*What you need to do*
Report each line of the data that has "BLYP" somewhere in it.

***

First-principles data

| crystal | symmetry | system | functional | result |
|---|---|---|---|---|
| Na3Pd | I4/mmm | - | BLYP | density of states within about 0.2 eV of the Fermi level 0.363 states/eV per atom; mean Fermi velocity 6.398 10⁵ m/s |
| V5Ge | Cmmm | - | TPSS | density of states within about 0.2 eV of the Fermi level 0.922 states/eV per atom |
| LuFe2Si2 | I4/mmm | - | BLYP | density of states within about 0.2 eV of the Fermi level 0.933 states/eV per atom |
| LaNi2B2C | I4/mmm | lattice parameters set to LaIr2B2C values | HSE06 | density of states within about 0.2 eV of the Fermi level 0.316 states/eV per atom |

***

*Exercise answer*
| Na3Pd | I4/mmm | - | BLYP | density of states within about 0.2 eV of the Fermi level 0.363 states/eV per atom; mean Fermi velocity 6.398 10⁵ m/s |
| LuFe2Si2 | I4/mmm | - | BLYP | density of states within about 0.2 eV of the Fermi level 0.933 states/eV per atom |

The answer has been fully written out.